Problem. Look through the material below and copy exactly the lines from the line with "Within non-SCC DFTB" to the line with "PbSbAsO6 in P312", those two lines included.

Records.
Computed values

Within MACE-MPA-0 (machine-learned potential), Fe9PtSn2 in Cmmm (+2.4% uniaxial strain along [100]) is found to have an energy difference ΔE with respect to the unstrained lattice of 3.623 meV atom⁻¹ and an axial stress under uniaxial loading (tensile positive) of 3.274 GPa.
Within non-SCC DFTB (tight binding), orthorhombic tridymite (silicon(IV) oxide) in C222_1 (+3% biaxial strain in the (100) plane, other dimensions held) is found to have an energy difference ΔE with respect to the unstrained lattice of 8.477 meV atom⁻¹ and a half-trace of the in-plane stress tensor (compression negative) of 3.213 GPa.
PbSbAsO6 in P312 (+2% biaxial strain in the (0001) plane) was studied in WC, where its energy difference ΔE with respect to the unstrained lattice equals 9.528 meV atom⁻¹ and its half-trace of the in-plane stress tensor (compression negative) equals 5.422 GPa.
Within PET-OMat-S+D3(BJ) (machine-learned potential), BST 50/50 in R3m (-2% biaxial strain in the (0001) plane) is found to have an energy difference ΔE with respect to the unstrained lattice of 10.86 meV atom⁻¹ and a half-trace of the in-plane stress tensor (compression negative) of -7.224 GPa.
Bi2Sb4Se2Te7 in Cm (-1.5% biaxial strain in the (100) plane) was studied in PBE+D3(BJ), where its energy difference ΔE with respect to the unstrained lattice equals 3.692 meV atom⁻¹ and its half-trace of the in-plane stress tensor (compression negative) equals -1.306 GPa.
Within DFT (PBE), ordered Mg0.5Cd0.5Te in P-4m2 (-2.4% uniaxial strain along [001]) (remark: doubtful: it includes the strain energy of another functional's geometry) is found to have an energy difference ΔE with respect to the unstrained lattice of 2.948 meV atom⁻¹.
Within SevenNet-l3i5 (machine-learned potential), SnGeSeTe in Amm2 (-0.75% biaxial strain in the (001) plane) is found to have an energy difference ΔE with respect to the unstrained lattice of 1.187 meV atom⁻¹ and a half-trace of the in-plane stress tensor (compression negative) of -0.903 GPa.
cadmium monoantimonide in Pbca (+1.5% biaxial strain in the (001) plane, other dimensions held) was studied in DFT (LDA), where its energy difference ΔE with respect to the unstrained lattice equals 4.142 meV atom⁻¹ and its half-trace of the in-plane stress tensor (compression negative) equals 1.724 GPa.
Al7InN4P4 in Cm (+1% biaxial strain in the (010) plane) was studied in PET-MAD-S 1.6 (machine-learned potential), where its energy difference ΔE with respect to the unstrained lattice equals 2.423 meV atom⁻¹ and its half-trace of the in-plane stress tensor (compression negative) equals 2.493 GPa.
hexagonal diamond elemental silicon (+1% uniaxial strain along [1-100]) was studied in PET-OMat-S (machine-learned potential), where its energy difference ΔE with respect to the unstrained lattice equals 1.094 meV atom⁻¹ and its axial stress under uniaxial loading (tensile positive) equals 1.678 GPa.
Ba2LaNbO6 in C2/m (-2.4% biaxial strain in the (010) plane, other dimensions held) was studied in DFT (PBEsol), where its energy difference ΔE with respect to the unstrained lattice equals 19.08 meV atom⁻¹ and its half-trace of the in-plane stress tensor (compression negative) equals -8.549 GPa.
Within MACE-MPA-0 (machine-learned potential), TiNb3Co4 in P4/mmm (-2% biaxial strain in the (001) plane) (remark: doubtful: it relaxed to a cell whose proportions differ from the given one's by over 8%) is found to have an energy difference ΔE with respect to the unstrained lattice of 7.945 meV atom⁻¹ and a half-trace of the in-plane stress tensor (compression negative) of -3.817 GPa.
B4P2AsSb in Pmm2 (+2% uniaxial strain along [001]) was studied in DFT (PBEsol), where its energy difference ΔE with respect to the unstrained lattice equals 4.149 meV atom⁻¹ and its axial stress under uniaxial loading (tensile positive) equals 5.028 GPa.
trigonal tellurium in P3_121 (+0.75% biaxial strain in the (10-10) plane) was studied in DFT (PBEsol), where its energy difference ΔE with respect to the unstrained lattice equals 0.753 meV atom⁻¹ and its half-trace of the in-plane stress tensor (compression negative) equals 0.483 GPa.
Within SevenNet-0 (machine-learned potential), an isolated sheet of cadmium diiodide (-1% biaxial strain in its plane) is found to have an energy difference ΔE with respect to the unstrained lattice of 1.019 meV atom⁻¹ and an average in-plane stress (tensile positive) of -0.307 N/m.
CuSnO2 in P4mm (+3% biaxial strain in the (001) plane, other dimensions held) was studied in DFT (LDA), where its energy difference ΔE with respect to the unstrained lattice equals 22.12 meV atom⁻¹ and its half-trace of the in-plane stress tensor (compression negative) equals 7.256 GPa.
YSc2N3 in P-3m1 (-0.8% uniaxial strain along [1-100]) was studied in DFT (PBEsol), where its energy difference ΔE with respect to the unstrained lattice equals 0.852 meV atom⁻¹ and its axial stress under uniaxial loading (tensile positive) equals -2.783 GPa.
Within MACE-MPA-0+D3(BJ) (machine-learned potential), Ba2SrTi3O9 in Amm2 (-2.4% biaxial strain in the (001) plane) is found to have an energy difference ΔE with respect to the unstrained lattice of 17.13 meV atom⁻¹ and a half-trace of the in-plane stress tensor (compression negative) of -9.370 GPa.
Within PET-OMat-S (machine-learned potential), TaVCN in P31m (-1.5% uniaxial strain along [11-20]) is found to have an energy difference ΔE with respect to the unstrained lattice of 3.763 meV atom⁻¹ and an axial stress under uniaxial loading (tensile positive) of -8.040 GPa.
Within DFT (LDA), ordered Ga0.75Al0.25As in P3m1 (+3.6% uniaxial strain along [0001]) is found to have an energy difference ΔE with respect to the unstrained lattice of 12.91 meV atom⁻¹ and an axial stress under uniaxial loading (tensile positive) of 5.094 GPa.
Within PET-OMAD-S (machine-learned potential), ZrTi2Zn2Sn2 in Fmmm (-2% biaxial strain in the (010) plane) is found to have an energy difference ΔE with respect to the unstrained lattice of 11.48 meV atom⁻¹ and a half-trace of the in-plane stress tensor (compression negative) of -5.322 GPa.
Within DFT (PBE), La2YLuO6 in Pm (-2% uniaxial strain along [001]) is found to have an energy difference ΔE with respect to the unstrained lattice of 1.038 meV atom⁻¹ and an axial stress under uniaxial loading (tensile positive) of -1.379 GPa.
MnSnSe3 in R3 (-1% uniaxial strain along [0001]) was studied in MACE-MPA-0 (machine-learned potential), where its energy difference ΔE with respect to the unstrained lattice equals 0.361 meV atom⁻¹ and its axial stress under uniaxial loading (tensile positive) equals -0.480 GPa.
KLaTi2O6 in Amm2 (+1% biaxial strain in the (001) plane) was studied in PBEsol+U, where its energy difference ΔE with respect to the unstrained lattice equals 2.589 meV atom⁻¹ and its half-trace of the in-plane stress tensor (compression negative) equals 3.656 GPa.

Written response.
Within non-SCC DFTB (tight binding), orthorhombic tridymite (silicon(IV) oxide) in C222_1 (+3% biaxial strain in the (100) plane, other dimensions held) is found to have an energy difference ΔE with respect to the unstrained lattice of 8.477 meV atom⁻¹ and a half-trace of the in-plane stress tensor (compression negative) of 3.213 GPa.
PbSbAsO6 in P312 (+2% biaxial strain in the (0001) plane) was studied in WC, where its energy difference ΔE with respect to the unstrained lattice equals 9.528 meV atom⁻¹ and its half-trace of the in-plane stress tensor (compression negative) equals 5.422 GPa.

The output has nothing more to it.